> WORK ITEM
List every line below containing "formation".

(Dataset entries)
First-principles data

WCs2Cl4I2 (No. 139)
functional: OFR2
remark: doubtful: it includes the strain energy of another functional's geometry
E_f: -1.33 eV atom⁻¹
DFT results

When zinc-blende CdSe in F-43m (temperature: 150) is calculated with Boltzmann equation in r2SCAN+rVV10, the average lattice thermal conductivity at 150 K from the Boltzmann transport equation with r2SCAN is 18.66 W m-1 K-1, the lowest directional κL at 150 K (r2SCAN, phonon BTE) is 18.66 W m-1 K-1, the anisotropy factor κ_lat(max)/κ_lat(min) at T = 150 K from the BTE with the r2SCAN meta-GGA is 1.00 and the r2SCAN BTE mode-averaged phonon linewidth normalized by frequency at 150 K is 1.06 %.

DFT results

crystal & space group & case & method & remark & result \\
\hline
Ni$_{2}$ScZr$_{2}$(2 0 $\bar{1}$) surface & No. 12 & ISPIN = 1 & DFT (r2SCAN) & - & work function 3.03 eV \\
Al$_{2}$In$_{4}$P$_{8}$SiZn & No. 3 & - & r2SCAN+rVV10 & - & crystal density 3.98 g/cm^3; energy above the convex hull of competing phases 24 meV/atom; E$_{coh}$ 3.75 eV per atom \\
Nb$_{4}$Si$_{3}$W & No. 140 & - & DFT (r2SCAN) & - & crystal density 8.46 g/cm^3; energy above the convex hull of competing phases -7 meV/atom; E$_{coh}$ 6.60 eV per atom; electronic density of states at the Fermi level N(E$_{F}$) 0.53 per eV per atom \\
TaOBr3 & C2/m & - & r2SCAN+rVV10 & - & volume 25.8 Å3/atom \\
Pd13Tl3 & Amm2 & (011) surface & DFT (r2SCAN) & on the Pd3Tl side of (011), next to Pd & energy barrier for dissociating gaseous H$_{2}$O on the surface (r²SCAN) 0.57 eV; energy barrier for H$_{2}$O dissociation from the molecularly adsorbed state (r²SCAN) 1.05 eV; transition-state (TS) energy for H$_{2}$O splitting at the r2SCAN level 0.57 eV; r2SCAN energy of H$_{2}$O fragments coadsorbed on neighboring sites -0.14 eV \\
BeMoTi$_{2}$ & No. 123 & - & DFT (r2SCAN) & - & volume 14.4 Å3/atom \\
AlPt$_{2}$Ti(11$\bar{2}$0) surface & No. 194 & - & the study of adsorption in HSE06+D4 (starting from r2SCAN's structures) & - & energy of adsorption of chlorine from D4-corrected HSE06 -2.21 eV \\
AsCaMg$_{2}$P & No. 14 & - & DFT (r2SCAN) & - & heat of formation -1.14 eV per atom \\
AcMg$_{4}$N$_{12}$NaZn$_{12}$ & No. 146 & - & r2SCANh & - & calculated bandgap energy 1.21 eV \\
AgInZrF8 & P-1 & - & QSGW with the vertex & - & E$_{g}$ (QSGW with vertex corrections) 8.01 eV; E$_{g}$^dir (QSGW + vertex) 8.03 eV \\
F$_{2}$GaH$_{2}$N & No. 9 & - & DFT (r2SCAN) & - & rigidity modulus 23 GPa; E 59 GPa \\
wurtz-kesterite Ag$_{2}$S$_{4}$SiZn(0 1 0) surface & - & - & DFT (r2SCAN) & - & E$_{vac}$ − E$_{VBM}$ 6.11 eV \\
La$_{4}$O$_{4}$SeTe & No. 164 & - & DFT (r2SCAN) & - & volume 21.7 Å3/atom \\
Ge$_{3}$K$_{2}$Sr$_{14}$Te$_{9}$ & No. 3 & - & r2SCAN+rVV10 & - & heat of formation -1.47 eV per atom \\
AlPt$_{2}$Zn & No. 139 & - & DFT (r2SCAN) & - & heat of formation -0.85 eV per atom \\
Cd$_{2}$SeTe & No. 122 & - & HSE06 with spin-orbit coupling & - & calculated bandgap energy 1.25 eV \\
Al2TaVN4 & Pmmn & - & DD-RSH-CAM with spin-orbit coupling & - & calculated bandgap energy 1.26 eV \\
NiPt$_{2}$V & No. 59 & - & DFT (r2SCAN) & - & volume 13.4 Å3/atom \\
RaCu2TiS4 & P3121 & (10-10) surface & HSE06, as a correction to r2SCAN+rVV10 & about 1.2 eV more on a face of like energy & IP_HSE06 4.53 eV; HSE06 electron affinity of the most stable surface 2.31 eV \\
SnF3 & Fm-3m & - & DFT (r2SCAN) & - & volume 20.6 Å3/atom \\
Al$_{3}$Co$_{9}$Ti$_{4}$ & No. 221 & - & DFT (r2SCAN) & - & rigidity modulus 109 GPa; E 269 GPa \\
Na$_{8}$O$_{6}$Si & No. 185 & - & hybrid DFT (HSE06) & - & calculated bandgap energy 3.47 eV \\
TiIr & Cmmm & - & DFT (r2SCAN) & - & net magnetic moment μ 0.00 μB/atom \\
NiPrSb & No. 216 & - & hybrid DFT (HSE06) & 4f levels left out & calculated smallest direct gap 1.55 eV; calculated E$_{g}$ (with SOC) 0.53 eV \\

> SOLVED EXERCISE
AsCaMg$_{2}$P & No. 14 & - & DFT (r2SCAN) & - & heat of formation -1.14 eV per atom \\
Ge$_{3}$K$_{2}$Sr$_{14}$Te$_{9}$ & No. 3 & - & r2SCAN+rVV10 & - & heat of formation -1.47 eV per atom \\
AlPt$_{2}$Zn & No. 139 & - & DFT (r2SCAN) & - & heat of formation -0.85 eV per atom \\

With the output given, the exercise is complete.